■ THE PROBLEM
Output the lines below exactly, please, from the first line until the line with "According to HISS+SOC, the", counting both.

■ MATERIAL PROVIDED
First-principles data

According to PBEsol, the (010) surface plane of Ag₂AuGaF₆ (C2/m, no. 12) (film thickness 8.5 Å) has an ionization energy of 6.52 eV.
According to AM05, neutral aluminum on the silver site in BaAgAlGe₂ (I4̄m2, no. 119) (25 atoms/cell) has a density of states within about 0.4 eV of the Fermi level of 0.393 states/eV per atom.
According to r2SCAN, N substituting for C (next to 3 Si and 1 W) in WSi5C6 (P2) (1 in 12) has a lattice constant a of 4.415 Å, a lattice constant b of 4.437 Å, a lattice constant c of 7.003 Å, a mean distance from the doped site to its 4 nearest neighbours of 1.925 Å and a change in volume per atom of -0.861 %.
At the PBEsol level, a thin (001)-oriented layer of VCuAl (t ≈ 8 Å, outermost Cu atoms replaced with Mn) shows a mean distance to the nearest neighbour of 2.561 Å, a height between the outermost atoms of 7.277 Å and a distance from a replaced site to the nearest atom of the rest of the film of 2.618 Å.
According to HISS+SOC, the (001) surface plane of Ta₂WMn (Pmma, no. 51) (film thickness 8.8 Å) has a work function of 5.14 eV.
At the PBEsol level, Sr₂FeO₃F (I4mm, no. 107) shows a largest spin moment on one atom of 3.341 μB.
At the SCAN+rVV10 level, Cr4AlTe8 (F-43m) shows a density of states within about 0.4 eV of the Fermi level of 0.265 states/eV per atom, a spin polarisation near the Fermi level of 50.95 % and a largest spin moment on one atom of 3.299 μB.
At the LDA level, a tin substitutional on gallium in niobium gallium carbide MAX phase (P6₃/mmc, no. 194) (substitution level 1/8) shows a density of states within about 0.4 eV of the Fermi level of 0.427 states/eV per atom.
At the r2SCAN level, the (112̄0) surface plane of Hf₂CSb (R3̄m, no. 166) (film thickness 6.8 Å) shows a work function of 3.97 eV.
According to r2SCAN, the (101̄1) surface plane of Ca₄Se₃ (R3̄m, no. 166) (film thickness 10.6 Å) (remark: doubtful: the cells may differ in a second way, such as a distortion that only some of them made, so their differences needn't come from the stated change) has a distance between the film's outermost nuclei of 10.24 Å.
According to r2SCAN, the (100) surface plane of Ir₃CuZn₄ (I4/mmm, no. 139) (film thickness 4.2 Å) has a work function of 4.67 eV.
At the PBEsol+D3(BJ) level, NaCuC₂ (P4/mmm, no. 123) (remark: doubtful: it includes the strain energy of another functional's geometry) shows a formation energy of 0.52 eV per atom.
According to HSEsol, a neutral N-on-C antisite (site 2 of 2) in Ta4WC2N3 (Cm) (30-atom cell) has a density of states within about 0.4 eV of the Fermi level of 0.237 states/eV per atom.
According to MACE-MPA-0 (machine-learned potential), the (101) surface plane of Mn₃Si₄ (I4/mmm, no. 139) (film thickness 8.5 Å) has a surface energy of 1.95 J/m².
According to PBEsol, a sodium substitutional on silicon in trinickel silicide (Pm3̄m, no. 221) (substitution level 1/8) has a density of states within about 0.4 eV of the Fermi level of 0.832 states/eV per atom, a spin polarisation near the Fermi level of -3.18 % and a largest spin moment on one atom of 0.033 μB.
According to rigid-ion Morse (force field), Fe₂GeO₅ (Cmcm, no. 63) has a lowest optical phonon at the zone centre (negative if imaginary) of 99.56 cm⁻¹.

■ FINISHED TASK
First-principles data

According to PBEsol, the (010) surface plane of Ag₂AuGaF₆ (C2/m, no. 12) (film thickness 8.5 Å) has an ionization energy of 6.52 eV.
According to AM05, neutral aluminum on the silver site in BaAgAlGe₂ (I4̄m2, no. 119) (25 atoms/cell) has a density of states within about 0.4 eV of the Fermi level of 0.393 states/eV per atom.
According to r2SCAN, N substituting for C (next to 3 Si and 1 W) in WSi5C6 (P2) (1 in 12) has a lattice constant a of 4.415 Å, a lattice constant b of 4.437 Å, a lattice constant c of 7.003 Å, a mean distance from the doped site to its 4 nearest neighbours of 1.925 Å and a change in volume per atom of -0.861 %.
At the PBEsol level, a thin (001)-oriented layer of VCuAl (t ≈ 8 Å, outermost Cu atoms replaced with Mn) shows a mean distance to the nearest neighbour of 2.561 Å, a height between the outermost atoms of 7.277 Å and a distance from a replaced site to the nearest atom of the rest of the film of 2.618 Å.
According to HISS+SOC, the (001) surface plane of Ta₂WMn (Pmma, no. 51) (film thickness 8.8 Å) has a work function of 5.14 eV.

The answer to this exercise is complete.